To do.
From the data below, copy exactly the lines that lie between the one holding "O -2.013 3.706 0.151" and the one holding "O -3.824 5.802 7.737", including both, and nothing more.

The input.
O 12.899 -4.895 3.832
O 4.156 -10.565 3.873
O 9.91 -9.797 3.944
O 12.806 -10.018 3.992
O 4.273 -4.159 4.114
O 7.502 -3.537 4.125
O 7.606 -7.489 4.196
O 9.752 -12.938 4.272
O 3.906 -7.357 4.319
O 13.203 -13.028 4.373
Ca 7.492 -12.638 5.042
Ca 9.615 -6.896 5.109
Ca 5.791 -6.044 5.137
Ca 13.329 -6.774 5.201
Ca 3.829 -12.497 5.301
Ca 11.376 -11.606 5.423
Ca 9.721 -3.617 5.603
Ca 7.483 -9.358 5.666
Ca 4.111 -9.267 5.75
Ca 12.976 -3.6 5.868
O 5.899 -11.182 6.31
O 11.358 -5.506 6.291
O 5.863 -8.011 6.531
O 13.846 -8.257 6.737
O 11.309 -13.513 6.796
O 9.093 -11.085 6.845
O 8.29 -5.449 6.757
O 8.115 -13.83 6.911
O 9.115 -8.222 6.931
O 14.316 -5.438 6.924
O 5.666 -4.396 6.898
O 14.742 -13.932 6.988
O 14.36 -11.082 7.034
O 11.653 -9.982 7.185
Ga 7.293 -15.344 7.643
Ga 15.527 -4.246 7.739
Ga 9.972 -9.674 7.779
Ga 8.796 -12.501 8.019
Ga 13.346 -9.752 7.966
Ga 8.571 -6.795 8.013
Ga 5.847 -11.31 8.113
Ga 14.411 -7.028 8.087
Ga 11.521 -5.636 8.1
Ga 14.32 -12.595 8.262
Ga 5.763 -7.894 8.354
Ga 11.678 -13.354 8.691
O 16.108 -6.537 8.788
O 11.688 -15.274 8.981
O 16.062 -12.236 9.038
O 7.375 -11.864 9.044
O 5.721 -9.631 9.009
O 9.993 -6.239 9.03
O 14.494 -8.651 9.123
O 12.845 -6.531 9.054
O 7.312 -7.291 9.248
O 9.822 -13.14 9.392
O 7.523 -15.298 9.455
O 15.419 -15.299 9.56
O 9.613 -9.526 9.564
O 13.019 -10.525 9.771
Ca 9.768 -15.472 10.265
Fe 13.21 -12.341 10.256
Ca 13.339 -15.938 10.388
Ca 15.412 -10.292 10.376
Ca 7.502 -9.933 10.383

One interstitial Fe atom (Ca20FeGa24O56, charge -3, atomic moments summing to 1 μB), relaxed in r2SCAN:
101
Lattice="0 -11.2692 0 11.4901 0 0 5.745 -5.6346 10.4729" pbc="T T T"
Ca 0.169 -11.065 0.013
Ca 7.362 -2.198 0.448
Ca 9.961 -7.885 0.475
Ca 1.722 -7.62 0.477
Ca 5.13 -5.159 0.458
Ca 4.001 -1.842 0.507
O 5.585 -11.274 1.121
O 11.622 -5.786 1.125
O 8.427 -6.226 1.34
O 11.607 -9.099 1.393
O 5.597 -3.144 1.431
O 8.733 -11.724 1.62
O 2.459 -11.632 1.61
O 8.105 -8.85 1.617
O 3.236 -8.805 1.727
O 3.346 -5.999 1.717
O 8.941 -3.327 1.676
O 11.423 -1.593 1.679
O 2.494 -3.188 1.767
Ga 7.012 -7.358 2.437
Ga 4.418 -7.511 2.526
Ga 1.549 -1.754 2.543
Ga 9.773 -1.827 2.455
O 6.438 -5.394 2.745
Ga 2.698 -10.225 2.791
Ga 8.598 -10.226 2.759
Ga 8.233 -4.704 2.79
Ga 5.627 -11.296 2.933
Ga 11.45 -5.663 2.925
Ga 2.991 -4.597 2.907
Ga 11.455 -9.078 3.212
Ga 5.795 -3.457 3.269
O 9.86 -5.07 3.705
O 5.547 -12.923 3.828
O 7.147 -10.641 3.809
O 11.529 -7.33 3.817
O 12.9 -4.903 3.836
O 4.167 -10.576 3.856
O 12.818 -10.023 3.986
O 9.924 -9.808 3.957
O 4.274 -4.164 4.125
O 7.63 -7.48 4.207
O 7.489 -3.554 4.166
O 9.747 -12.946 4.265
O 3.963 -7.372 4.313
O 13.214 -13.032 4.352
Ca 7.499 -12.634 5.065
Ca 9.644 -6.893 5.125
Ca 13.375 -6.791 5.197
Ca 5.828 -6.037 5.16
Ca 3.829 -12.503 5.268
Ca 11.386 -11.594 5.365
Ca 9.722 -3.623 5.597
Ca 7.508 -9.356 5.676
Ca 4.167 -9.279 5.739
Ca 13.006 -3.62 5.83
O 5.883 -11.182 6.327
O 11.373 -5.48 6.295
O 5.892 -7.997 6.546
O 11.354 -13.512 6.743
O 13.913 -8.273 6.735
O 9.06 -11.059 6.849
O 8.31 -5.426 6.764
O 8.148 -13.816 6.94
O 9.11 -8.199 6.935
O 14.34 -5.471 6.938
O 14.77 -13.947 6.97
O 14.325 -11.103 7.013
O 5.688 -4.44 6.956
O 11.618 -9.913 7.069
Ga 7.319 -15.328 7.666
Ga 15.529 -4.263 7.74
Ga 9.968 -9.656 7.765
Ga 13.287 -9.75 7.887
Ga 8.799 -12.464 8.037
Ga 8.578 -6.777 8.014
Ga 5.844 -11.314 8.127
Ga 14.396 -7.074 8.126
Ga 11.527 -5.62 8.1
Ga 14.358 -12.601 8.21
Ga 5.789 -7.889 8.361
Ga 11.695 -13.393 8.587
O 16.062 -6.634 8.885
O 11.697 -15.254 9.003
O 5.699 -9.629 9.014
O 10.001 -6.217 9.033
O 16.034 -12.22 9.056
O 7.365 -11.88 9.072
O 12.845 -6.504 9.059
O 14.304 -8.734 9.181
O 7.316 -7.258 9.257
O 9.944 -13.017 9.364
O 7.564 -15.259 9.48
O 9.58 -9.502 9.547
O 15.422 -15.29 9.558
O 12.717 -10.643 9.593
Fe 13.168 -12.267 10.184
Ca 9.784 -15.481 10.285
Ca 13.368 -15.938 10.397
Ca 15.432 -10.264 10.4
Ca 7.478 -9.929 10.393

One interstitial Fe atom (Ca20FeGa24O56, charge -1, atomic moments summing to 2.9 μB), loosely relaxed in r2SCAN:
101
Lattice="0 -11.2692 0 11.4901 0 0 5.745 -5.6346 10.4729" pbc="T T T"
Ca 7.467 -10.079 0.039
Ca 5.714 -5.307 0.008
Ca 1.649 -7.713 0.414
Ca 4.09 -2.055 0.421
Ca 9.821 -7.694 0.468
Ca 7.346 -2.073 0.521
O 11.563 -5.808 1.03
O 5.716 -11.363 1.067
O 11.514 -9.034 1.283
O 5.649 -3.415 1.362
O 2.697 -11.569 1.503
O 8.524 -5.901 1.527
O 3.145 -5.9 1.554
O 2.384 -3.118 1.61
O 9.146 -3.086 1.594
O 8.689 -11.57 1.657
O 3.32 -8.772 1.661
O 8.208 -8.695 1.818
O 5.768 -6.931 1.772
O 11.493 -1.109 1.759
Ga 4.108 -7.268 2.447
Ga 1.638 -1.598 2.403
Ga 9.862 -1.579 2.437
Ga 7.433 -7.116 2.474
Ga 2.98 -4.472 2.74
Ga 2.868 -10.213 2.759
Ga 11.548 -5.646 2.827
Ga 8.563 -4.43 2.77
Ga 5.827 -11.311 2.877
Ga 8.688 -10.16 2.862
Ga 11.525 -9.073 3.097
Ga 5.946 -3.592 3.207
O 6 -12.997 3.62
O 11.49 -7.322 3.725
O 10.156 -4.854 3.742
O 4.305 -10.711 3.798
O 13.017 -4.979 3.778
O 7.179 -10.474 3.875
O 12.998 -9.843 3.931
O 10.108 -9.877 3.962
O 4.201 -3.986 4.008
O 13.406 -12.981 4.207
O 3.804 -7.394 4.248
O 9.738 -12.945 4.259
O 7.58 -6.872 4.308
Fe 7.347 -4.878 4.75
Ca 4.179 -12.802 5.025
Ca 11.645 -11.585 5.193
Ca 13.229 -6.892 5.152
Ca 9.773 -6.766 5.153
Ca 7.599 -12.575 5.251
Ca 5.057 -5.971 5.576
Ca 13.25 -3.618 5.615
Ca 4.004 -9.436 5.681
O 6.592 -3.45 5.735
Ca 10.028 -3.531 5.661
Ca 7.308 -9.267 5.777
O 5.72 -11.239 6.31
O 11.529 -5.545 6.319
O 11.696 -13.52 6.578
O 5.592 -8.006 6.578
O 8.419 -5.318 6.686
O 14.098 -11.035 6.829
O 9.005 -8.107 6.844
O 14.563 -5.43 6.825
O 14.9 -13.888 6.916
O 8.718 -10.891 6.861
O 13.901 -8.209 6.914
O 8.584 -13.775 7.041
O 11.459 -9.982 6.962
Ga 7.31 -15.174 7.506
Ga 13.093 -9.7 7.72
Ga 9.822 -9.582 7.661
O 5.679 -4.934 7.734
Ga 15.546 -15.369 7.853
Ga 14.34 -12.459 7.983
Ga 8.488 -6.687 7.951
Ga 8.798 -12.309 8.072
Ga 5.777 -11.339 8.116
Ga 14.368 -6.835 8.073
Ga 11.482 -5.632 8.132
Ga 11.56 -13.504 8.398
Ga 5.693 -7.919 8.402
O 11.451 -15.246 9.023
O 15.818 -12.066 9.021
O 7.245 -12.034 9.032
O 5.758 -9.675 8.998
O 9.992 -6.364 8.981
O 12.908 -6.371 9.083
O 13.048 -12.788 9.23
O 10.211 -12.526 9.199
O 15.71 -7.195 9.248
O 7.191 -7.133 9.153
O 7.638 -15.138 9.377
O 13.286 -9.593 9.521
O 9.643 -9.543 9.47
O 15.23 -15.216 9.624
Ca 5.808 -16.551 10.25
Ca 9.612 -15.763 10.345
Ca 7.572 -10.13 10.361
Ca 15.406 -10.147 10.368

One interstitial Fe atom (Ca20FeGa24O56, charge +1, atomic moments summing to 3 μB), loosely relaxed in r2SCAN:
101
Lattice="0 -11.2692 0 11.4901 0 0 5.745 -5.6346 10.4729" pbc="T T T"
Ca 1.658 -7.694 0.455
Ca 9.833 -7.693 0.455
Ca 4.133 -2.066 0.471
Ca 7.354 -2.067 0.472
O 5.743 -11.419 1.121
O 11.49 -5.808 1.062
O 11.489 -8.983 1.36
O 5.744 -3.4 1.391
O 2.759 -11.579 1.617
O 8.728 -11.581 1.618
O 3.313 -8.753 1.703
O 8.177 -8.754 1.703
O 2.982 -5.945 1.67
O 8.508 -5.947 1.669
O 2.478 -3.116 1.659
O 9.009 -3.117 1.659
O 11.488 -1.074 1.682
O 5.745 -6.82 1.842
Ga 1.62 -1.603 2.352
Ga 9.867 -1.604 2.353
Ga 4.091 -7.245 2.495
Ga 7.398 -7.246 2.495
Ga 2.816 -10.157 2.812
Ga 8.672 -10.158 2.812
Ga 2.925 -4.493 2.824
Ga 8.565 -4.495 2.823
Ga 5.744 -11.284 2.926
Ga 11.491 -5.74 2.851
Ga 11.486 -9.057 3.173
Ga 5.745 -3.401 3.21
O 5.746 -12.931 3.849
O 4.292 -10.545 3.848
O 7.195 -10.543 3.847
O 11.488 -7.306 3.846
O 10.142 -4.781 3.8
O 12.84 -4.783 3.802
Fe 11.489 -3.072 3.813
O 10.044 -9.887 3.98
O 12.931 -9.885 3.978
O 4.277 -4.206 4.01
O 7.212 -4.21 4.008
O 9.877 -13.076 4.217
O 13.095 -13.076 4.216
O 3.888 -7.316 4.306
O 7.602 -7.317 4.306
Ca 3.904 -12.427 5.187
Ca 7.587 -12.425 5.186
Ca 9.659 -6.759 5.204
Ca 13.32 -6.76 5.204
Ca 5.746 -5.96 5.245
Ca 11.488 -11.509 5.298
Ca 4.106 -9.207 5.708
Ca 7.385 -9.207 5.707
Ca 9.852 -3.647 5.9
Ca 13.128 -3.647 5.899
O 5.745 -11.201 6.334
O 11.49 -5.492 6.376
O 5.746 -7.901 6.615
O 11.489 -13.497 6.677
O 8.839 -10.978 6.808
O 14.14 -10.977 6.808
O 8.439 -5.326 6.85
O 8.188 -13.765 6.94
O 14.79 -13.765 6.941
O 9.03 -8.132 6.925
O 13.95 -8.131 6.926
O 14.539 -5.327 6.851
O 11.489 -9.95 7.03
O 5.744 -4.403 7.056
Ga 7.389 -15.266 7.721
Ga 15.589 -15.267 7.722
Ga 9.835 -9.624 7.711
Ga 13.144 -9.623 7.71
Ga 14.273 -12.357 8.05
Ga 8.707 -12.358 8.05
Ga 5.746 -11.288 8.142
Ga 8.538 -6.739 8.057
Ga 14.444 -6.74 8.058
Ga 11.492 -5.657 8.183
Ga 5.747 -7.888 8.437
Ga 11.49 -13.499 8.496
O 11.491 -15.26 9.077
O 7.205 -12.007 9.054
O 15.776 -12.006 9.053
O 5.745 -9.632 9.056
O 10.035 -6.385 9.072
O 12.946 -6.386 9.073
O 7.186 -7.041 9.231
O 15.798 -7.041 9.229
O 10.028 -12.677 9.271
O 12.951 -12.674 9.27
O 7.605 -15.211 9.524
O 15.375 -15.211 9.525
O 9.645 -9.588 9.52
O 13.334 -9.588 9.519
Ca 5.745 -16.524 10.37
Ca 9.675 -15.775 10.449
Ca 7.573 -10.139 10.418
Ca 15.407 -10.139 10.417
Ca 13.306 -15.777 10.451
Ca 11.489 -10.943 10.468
* * *
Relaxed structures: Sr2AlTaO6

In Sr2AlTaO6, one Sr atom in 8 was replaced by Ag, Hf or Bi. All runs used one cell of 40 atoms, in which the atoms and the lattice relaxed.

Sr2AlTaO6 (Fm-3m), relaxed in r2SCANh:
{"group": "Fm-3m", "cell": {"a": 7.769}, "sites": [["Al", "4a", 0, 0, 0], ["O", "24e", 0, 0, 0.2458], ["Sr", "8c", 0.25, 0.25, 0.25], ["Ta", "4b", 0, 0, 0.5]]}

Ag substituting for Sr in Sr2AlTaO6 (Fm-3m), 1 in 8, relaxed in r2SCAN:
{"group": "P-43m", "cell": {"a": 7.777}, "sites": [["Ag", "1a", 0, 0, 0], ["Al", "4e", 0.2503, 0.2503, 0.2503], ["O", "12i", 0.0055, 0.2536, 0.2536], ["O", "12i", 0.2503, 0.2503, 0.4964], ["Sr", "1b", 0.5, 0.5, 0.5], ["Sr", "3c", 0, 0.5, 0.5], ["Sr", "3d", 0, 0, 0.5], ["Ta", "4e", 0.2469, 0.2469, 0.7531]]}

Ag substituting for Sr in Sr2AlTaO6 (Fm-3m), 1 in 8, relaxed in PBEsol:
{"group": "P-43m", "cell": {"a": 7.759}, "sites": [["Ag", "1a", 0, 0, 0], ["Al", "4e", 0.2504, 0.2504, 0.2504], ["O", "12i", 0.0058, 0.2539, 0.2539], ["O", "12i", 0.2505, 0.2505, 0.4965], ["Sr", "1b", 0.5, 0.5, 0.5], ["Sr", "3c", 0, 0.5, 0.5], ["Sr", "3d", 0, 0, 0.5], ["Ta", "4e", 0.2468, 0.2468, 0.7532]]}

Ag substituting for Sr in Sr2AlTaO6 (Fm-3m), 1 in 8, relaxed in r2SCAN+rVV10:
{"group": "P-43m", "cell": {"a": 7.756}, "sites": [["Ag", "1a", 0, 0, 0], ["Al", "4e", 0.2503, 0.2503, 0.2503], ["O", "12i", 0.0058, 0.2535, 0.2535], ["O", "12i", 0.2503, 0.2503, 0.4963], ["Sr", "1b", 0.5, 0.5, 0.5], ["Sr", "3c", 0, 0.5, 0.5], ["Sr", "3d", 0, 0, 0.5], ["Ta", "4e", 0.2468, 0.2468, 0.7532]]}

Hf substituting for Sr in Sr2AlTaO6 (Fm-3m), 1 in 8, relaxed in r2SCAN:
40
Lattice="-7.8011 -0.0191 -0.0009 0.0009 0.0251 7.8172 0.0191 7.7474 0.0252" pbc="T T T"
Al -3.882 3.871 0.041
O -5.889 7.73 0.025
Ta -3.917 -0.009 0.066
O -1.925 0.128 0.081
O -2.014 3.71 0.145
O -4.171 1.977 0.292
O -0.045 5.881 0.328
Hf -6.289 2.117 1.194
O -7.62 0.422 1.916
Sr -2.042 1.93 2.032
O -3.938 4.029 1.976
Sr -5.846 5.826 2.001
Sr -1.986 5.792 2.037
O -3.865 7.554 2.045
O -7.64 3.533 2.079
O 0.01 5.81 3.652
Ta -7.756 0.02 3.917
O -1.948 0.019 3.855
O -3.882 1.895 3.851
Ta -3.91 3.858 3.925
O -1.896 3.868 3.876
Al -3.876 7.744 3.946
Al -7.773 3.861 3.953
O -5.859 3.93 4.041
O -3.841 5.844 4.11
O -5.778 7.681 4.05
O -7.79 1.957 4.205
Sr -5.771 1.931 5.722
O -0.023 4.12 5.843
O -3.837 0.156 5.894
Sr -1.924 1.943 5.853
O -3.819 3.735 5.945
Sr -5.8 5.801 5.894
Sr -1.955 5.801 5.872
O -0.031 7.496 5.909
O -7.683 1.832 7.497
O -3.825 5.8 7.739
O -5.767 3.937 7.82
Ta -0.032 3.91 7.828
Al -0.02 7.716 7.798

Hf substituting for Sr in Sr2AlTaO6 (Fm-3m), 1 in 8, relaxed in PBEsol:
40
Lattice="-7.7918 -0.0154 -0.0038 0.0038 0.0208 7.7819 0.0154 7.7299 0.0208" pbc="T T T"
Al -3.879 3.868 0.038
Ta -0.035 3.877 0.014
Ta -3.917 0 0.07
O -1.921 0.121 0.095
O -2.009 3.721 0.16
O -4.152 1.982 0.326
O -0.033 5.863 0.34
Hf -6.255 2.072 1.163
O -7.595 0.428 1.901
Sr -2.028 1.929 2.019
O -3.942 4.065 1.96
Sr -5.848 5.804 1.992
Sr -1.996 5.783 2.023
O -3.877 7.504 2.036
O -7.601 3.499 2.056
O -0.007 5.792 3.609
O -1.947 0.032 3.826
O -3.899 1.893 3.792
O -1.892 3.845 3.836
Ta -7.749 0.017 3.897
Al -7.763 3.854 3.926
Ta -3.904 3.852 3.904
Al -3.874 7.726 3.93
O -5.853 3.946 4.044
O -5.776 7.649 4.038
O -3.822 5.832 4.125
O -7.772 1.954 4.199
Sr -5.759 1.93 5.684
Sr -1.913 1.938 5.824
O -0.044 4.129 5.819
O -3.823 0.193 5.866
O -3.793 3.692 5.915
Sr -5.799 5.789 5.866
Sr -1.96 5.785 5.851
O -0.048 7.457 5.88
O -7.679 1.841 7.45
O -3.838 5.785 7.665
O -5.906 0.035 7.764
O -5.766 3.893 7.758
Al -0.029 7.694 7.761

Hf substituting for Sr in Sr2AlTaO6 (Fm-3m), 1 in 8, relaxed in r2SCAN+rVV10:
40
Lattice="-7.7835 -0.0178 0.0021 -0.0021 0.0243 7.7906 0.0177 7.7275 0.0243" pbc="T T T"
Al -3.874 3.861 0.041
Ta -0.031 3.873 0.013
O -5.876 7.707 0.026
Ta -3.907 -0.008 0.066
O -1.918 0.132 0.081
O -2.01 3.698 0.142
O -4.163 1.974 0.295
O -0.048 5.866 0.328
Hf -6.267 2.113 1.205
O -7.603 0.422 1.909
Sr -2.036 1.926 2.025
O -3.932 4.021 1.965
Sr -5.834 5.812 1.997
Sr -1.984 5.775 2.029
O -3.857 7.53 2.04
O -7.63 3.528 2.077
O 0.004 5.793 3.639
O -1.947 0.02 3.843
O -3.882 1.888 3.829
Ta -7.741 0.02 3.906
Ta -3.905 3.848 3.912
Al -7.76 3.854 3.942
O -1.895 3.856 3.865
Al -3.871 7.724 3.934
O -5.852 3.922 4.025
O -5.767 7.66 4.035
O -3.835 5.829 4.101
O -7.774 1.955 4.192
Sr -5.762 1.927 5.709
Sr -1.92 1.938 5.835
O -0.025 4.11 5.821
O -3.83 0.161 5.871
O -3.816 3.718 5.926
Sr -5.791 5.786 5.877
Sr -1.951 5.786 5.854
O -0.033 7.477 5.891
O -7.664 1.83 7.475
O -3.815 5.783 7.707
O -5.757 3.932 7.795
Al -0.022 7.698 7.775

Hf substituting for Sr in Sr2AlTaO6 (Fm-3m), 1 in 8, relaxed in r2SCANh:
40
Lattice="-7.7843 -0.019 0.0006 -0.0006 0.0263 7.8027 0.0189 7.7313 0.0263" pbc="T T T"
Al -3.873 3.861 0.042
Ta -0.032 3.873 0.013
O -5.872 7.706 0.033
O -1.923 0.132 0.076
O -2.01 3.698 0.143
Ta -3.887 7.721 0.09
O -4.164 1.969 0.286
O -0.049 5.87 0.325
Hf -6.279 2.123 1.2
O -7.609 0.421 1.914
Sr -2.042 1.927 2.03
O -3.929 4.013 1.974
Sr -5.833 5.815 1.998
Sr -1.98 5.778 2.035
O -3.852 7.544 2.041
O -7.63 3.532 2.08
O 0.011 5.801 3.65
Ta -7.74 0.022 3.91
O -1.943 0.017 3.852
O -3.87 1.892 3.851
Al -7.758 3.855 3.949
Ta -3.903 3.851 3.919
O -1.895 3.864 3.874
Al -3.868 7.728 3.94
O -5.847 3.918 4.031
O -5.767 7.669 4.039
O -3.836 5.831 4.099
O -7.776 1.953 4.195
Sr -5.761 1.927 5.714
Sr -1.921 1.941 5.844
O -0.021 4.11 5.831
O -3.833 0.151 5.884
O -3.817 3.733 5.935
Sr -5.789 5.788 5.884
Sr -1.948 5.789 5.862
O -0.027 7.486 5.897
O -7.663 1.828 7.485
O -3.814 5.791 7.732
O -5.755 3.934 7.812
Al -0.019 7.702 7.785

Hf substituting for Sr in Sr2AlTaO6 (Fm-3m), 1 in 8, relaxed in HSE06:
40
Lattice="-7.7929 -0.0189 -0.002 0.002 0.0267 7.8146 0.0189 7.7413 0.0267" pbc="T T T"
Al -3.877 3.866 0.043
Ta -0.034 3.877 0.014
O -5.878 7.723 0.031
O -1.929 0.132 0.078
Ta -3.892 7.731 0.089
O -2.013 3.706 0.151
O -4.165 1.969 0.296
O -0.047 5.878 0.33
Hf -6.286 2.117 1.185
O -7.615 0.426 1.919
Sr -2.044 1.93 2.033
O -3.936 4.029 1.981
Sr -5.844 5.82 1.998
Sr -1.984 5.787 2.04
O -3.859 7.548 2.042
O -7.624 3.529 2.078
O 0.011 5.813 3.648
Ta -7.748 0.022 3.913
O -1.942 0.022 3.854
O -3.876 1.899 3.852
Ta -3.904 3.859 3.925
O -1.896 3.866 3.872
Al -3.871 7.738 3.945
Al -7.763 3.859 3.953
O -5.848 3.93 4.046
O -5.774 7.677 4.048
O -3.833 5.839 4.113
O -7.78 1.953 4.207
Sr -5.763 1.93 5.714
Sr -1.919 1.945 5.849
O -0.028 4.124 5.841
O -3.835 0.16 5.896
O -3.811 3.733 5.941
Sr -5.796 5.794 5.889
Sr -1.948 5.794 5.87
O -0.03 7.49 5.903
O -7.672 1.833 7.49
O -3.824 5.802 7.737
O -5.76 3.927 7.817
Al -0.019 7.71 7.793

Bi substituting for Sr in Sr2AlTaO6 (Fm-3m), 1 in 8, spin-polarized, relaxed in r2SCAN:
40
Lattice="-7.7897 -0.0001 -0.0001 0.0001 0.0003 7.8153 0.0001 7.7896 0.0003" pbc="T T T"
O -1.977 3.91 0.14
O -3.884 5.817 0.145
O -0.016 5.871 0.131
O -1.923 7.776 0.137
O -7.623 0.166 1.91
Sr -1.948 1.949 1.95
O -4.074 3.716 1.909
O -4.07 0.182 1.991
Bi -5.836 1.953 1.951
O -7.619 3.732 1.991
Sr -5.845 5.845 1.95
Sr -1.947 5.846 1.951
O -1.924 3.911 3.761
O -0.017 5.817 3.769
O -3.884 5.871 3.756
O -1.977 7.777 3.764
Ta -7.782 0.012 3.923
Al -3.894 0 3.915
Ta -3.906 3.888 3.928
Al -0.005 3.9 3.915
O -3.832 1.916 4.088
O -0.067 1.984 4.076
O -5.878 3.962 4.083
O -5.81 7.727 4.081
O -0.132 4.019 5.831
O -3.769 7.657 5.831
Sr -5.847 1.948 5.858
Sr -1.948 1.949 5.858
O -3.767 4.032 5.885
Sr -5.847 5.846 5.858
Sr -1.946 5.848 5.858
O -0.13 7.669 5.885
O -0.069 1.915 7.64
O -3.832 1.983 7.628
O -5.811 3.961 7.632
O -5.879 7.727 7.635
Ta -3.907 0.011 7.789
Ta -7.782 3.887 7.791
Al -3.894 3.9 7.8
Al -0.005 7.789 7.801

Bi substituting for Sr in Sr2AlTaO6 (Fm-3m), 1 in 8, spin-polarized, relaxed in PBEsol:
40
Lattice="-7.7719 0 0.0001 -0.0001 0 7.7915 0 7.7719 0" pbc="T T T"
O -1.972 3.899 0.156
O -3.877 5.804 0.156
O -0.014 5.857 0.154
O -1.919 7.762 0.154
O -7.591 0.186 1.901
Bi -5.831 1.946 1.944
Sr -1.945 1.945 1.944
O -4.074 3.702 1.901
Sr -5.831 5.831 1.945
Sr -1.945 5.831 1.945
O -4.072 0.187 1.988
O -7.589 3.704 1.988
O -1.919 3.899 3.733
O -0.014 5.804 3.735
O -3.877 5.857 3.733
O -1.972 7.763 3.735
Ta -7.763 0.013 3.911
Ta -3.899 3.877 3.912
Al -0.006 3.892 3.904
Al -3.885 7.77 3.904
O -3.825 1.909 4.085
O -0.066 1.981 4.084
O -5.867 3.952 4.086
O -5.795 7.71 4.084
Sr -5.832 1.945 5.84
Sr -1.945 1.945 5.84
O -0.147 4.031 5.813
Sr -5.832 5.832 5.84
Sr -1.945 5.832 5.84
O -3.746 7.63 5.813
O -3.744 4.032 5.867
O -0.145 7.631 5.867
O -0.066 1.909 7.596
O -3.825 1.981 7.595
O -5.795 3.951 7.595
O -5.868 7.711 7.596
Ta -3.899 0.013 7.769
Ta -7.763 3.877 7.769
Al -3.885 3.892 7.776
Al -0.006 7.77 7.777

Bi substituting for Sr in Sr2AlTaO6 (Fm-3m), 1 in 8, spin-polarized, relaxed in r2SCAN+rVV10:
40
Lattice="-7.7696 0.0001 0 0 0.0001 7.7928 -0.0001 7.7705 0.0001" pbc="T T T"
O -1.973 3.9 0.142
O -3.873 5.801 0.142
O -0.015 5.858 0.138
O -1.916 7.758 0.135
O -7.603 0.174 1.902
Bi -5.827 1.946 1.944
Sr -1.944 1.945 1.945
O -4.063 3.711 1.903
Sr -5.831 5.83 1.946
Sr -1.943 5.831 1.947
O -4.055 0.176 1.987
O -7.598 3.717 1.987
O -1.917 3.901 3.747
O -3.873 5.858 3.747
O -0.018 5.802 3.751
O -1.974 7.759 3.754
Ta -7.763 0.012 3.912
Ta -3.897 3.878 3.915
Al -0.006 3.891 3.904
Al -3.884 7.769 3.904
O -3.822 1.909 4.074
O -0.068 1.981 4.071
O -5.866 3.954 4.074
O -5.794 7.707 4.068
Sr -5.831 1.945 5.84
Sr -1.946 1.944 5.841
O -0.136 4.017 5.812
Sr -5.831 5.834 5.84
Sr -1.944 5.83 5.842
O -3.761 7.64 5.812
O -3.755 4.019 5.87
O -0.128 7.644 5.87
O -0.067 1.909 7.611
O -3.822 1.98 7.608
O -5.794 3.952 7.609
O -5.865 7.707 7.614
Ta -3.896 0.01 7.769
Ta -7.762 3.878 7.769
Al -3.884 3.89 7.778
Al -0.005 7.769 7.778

Response box.
O -2.013 3.706 0.151
O -4.165 1.969 0.296
O -0.047 5.878 0.33
Hf -6.286 2.117 1.185
O -7.615 0.426 1.919
Sr -2.044 1.93 2.033
O -3.936 4.029 1.981
Sr -5.844 5.82 1.998
Sr -1.984 5.787 2.04
O -3.859 7.548 2.042
O -7.624 3.529 2.078
O 0.011 5.813 3.648
Ta -7.748 0.022 3.913
O -1.942 0.022 3.854
O -3.876 1.899 3.852
Ta -3.904 3.859 3.925
O -1.896 3.866 3.872
Al -3.871 7.738 3.945
Al -7.763 3.859 3.953
O -5.848 3.93 4.046
O -5.774 7.677 4.048
O -3.833 5.839 4.113
O -7.78 1.953 4.207
Sr -5.763 1.93 5.714
Sr -1.919 1.945 5.849
O -0.028 4.124 5.841
O -3.835 0.16 5.896
O -3.811 3.733 5.941
Sr -5.796 5.794 5.889
Sr -1.948 5.794 5.87
O -0.03 7.49 5.903
O -7.672 1.833 7.49
O -3.824 5.802 7.737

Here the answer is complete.